Could you copy out every line of the data where the word "holding" occurs?

─── Dataset ───

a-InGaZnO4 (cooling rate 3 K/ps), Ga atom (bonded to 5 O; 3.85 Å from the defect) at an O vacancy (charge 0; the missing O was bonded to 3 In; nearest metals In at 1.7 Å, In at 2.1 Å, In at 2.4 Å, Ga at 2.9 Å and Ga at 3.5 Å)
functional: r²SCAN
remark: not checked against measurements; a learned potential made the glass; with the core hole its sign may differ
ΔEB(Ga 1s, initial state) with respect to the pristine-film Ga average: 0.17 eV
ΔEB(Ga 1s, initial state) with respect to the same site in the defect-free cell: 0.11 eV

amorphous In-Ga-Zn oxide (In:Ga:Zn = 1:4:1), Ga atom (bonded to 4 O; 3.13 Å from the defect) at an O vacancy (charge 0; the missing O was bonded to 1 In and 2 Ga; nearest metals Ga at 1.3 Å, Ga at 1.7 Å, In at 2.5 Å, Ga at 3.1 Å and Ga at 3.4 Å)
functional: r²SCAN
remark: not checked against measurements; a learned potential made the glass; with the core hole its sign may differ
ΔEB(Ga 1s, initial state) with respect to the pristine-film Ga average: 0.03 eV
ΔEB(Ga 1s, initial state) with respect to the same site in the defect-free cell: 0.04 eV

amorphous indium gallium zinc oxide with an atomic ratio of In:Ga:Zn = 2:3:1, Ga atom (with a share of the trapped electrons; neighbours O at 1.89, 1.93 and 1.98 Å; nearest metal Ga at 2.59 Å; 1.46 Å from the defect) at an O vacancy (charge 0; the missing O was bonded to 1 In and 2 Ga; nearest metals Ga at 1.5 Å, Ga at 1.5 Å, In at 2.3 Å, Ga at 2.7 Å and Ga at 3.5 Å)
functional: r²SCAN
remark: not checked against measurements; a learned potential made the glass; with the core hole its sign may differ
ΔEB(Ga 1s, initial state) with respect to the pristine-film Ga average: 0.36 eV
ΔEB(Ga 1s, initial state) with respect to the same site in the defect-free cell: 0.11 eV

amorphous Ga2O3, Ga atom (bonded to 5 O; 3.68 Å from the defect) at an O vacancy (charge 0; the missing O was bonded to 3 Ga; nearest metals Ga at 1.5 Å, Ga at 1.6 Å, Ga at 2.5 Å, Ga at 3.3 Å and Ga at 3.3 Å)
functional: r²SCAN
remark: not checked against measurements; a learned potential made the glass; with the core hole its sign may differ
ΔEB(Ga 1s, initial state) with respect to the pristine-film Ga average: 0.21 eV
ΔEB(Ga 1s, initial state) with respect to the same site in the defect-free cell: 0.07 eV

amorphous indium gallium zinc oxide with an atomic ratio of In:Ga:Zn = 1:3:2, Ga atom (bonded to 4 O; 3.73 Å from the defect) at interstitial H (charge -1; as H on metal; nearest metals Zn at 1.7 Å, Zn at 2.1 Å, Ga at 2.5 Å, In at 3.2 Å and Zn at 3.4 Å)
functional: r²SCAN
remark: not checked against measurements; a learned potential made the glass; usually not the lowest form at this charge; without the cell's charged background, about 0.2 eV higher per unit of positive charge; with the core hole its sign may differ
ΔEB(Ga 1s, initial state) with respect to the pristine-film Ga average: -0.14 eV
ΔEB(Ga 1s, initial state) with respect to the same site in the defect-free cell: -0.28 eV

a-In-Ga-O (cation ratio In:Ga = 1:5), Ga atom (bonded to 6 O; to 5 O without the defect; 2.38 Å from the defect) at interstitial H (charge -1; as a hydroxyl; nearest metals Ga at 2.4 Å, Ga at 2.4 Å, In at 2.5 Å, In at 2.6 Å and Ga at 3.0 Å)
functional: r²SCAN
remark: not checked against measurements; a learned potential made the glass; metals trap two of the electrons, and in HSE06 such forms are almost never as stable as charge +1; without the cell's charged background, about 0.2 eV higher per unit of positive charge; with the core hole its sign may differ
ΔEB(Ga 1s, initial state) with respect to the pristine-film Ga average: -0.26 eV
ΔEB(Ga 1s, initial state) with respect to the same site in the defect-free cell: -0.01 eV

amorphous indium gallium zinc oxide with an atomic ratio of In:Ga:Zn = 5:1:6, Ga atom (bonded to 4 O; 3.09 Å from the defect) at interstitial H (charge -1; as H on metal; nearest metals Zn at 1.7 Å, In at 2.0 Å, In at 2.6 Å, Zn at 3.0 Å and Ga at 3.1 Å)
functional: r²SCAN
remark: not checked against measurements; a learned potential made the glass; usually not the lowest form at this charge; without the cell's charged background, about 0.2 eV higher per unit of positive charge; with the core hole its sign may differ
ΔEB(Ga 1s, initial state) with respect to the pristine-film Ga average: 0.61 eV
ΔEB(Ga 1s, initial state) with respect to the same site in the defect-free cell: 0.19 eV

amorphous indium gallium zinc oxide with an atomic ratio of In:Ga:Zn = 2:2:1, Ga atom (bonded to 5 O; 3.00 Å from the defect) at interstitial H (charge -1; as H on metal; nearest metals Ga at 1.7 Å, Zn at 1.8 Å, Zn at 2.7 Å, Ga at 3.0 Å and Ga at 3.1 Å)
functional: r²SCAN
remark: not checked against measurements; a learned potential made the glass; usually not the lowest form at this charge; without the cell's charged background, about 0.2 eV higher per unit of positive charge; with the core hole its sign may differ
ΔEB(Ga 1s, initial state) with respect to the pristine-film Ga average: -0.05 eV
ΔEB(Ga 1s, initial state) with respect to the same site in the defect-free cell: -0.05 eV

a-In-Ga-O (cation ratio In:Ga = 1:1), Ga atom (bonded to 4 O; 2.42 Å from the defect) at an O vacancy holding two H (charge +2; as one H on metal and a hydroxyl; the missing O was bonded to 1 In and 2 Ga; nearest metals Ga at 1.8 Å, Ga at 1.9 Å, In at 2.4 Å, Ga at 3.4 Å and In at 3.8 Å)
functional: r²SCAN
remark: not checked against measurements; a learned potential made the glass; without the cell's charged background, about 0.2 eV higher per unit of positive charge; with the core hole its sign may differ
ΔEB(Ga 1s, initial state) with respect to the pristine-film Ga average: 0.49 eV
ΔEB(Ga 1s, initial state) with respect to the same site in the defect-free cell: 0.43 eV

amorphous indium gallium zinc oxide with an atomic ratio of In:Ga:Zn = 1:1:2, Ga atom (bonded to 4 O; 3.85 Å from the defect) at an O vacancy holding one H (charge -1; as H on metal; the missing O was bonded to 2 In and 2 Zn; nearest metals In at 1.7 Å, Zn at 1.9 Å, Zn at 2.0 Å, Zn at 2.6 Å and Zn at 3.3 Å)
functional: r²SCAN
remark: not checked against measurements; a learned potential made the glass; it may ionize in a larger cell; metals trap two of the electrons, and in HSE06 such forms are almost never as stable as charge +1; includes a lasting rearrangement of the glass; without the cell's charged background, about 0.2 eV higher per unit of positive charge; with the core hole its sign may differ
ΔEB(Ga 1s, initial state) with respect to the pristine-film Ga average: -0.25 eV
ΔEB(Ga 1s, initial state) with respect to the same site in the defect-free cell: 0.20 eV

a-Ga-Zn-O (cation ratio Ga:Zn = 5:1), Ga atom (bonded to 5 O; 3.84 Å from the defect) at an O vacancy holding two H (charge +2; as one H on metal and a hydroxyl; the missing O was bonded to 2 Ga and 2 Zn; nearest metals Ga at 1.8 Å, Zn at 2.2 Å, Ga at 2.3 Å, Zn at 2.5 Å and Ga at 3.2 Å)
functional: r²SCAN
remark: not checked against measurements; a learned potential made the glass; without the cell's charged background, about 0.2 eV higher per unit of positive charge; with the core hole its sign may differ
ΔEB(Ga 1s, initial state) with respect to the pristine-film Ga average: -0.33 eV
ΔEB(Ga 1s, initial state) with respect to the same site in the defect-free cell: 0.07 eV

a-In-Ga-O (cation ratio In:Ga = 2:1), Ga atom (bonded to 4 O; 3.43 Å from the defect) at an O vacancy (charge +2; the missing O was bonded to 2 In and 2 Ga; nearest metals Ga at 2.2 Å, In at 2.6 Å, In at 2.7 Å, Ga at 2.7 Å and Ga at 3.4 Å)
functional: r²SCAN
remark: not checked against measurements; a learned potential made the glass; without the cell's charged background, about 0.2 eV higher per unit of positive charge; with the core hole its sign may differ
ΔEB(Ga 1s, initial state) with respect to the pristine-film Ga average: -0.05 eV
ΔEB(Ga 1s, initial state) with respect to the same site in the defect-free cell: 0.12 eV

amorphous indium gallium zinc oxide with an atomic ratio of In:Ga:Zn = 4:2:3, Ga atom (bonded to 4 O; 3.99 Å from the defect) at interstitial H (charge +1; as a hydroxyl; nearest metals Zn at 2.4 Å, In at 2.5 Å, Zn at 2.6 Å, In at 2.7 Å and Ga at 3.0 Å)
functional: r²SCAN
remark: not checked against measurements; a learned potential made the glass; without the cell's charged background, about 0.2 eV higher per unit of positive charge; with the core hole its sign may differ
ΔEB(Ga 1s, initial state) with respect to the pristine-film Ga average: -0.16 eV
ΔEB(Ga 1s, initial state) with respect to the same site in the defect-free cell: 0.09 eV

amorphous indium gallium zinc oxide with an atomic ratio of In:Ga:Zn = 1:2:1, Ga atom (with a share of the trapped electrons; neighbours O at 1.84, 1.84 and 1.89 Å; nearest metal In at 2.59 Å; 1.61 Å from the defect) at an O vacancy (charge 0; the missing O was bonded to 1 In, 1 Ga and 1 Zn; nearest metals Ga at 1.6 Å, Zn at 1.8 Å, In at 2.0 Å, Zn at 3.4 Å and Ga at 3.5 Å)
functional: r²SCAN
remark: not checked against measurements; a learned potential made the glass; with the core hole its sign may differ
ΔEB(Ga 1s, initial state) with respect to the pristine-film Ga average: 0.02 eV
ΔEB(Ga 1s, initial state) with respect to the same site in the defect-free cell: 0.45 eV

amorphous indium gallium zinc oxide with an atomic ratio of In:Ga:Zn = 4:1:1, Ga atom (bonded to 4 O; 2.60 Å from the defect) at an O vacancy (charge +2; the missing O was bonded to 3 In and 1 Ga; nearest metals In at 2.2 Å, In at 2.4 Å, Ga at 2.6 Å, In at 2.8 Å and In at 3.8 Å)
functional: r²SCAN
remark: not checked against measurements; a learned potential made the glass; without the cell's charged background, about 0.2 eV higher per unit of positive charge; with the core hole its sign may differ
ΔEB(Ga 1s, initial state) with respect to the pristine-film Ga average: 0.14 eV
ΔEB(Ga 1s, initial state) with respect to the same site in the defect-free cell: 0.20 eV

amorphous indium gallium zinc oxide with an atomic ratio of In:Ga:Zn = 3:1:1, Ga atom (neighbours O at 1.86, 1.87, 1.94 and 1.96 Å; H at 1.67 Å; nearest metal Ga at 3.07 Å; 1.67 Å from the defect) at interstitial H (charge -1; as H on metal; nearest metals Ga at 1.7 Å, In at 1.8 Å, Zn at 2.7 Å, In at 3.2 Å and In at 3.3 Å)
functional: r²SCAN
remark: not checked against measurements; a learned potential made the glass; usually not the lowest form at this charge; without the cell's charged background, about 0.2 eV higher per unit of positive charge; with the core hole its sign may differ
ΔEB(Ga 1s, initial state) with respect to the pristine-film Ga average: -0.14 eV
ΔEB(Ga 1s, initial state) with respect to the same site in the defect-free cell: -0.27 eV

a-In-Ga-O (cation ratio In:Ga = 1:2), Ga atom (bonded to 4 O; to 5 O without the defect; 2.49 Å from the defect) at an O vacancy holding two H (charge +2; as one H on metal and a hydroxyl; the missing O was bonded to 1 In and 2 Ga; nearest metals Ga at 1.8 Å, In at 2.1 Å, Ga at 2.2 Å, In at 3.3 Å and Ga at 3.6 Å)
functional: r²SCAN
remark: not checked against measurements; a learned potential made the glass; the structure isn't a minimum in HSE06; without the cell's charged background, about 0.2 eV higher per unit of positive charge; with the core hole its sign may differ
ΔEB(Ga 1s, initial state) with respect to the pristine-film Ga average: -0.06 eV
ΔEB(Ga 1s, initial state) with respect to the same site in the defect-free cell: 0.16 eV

───

Answer box:
a-In-Ga-O (cation ratio In:Ga = 1:1), Ga atom (bonded to 4 O; 2.42 Å from the defect) at an O vacancy holding two H (charge +2; as one H on metal and a hydroxyl; the missing O was bonded to 1 In and 2 Ga; nearest metals Ga at 1.8 Å, Ga at 1.9 Å, In at 2.4 Å, Ga at 3.4 Å and In at 3.8 Å)
amorphous indium gallium zinc oxide with an atomic ratio of In:Ga:Zn = 1:1:2, Ga atom (bonded to 4 O; 3.85 Å from the defect) at an O vacancy holding one H (charge -1; as H on metal; the missing O was bonded to 2 In and 2 Zn; nearest metals In at 1.7 Å, Zn at 1.9 Å, Zn at 2.0 Å, Zn at 2.6 Å and Zn at 3.3 Å)
a-Ga-Zn-O (cation ratio Ga:Zn = 5:1), Ga atom (bonded to 5 O; 3.84 Å from the defect) at an O vacancy holding two H (charge +2; as one H on metal and a hydroxyl; the missing O was bonded to 2 Ga and 2 Zn; nearest metals Ga at 1.8 Å, Zn at 2.2 Å, Ga at 2.3 Å, Zn at 2.5 Å and Ga at 3.2 Å)
a-In-Ga-O (cation ratio In:Ga = 1:2), Ga atom (bonded to 4 O; to 5 O without the defect; 2.49 Å from the defect) at an O vacancy holding two H (charge +2; as one H on metal and a hydroxyl; the missing O was bonded to 1 In and 2 Ga; nearest metals Ga at 1.8 Å, In at 2.1 Å, Ga at 2.2 Å, In at 3.3 Å and Ga at 3.6 Å)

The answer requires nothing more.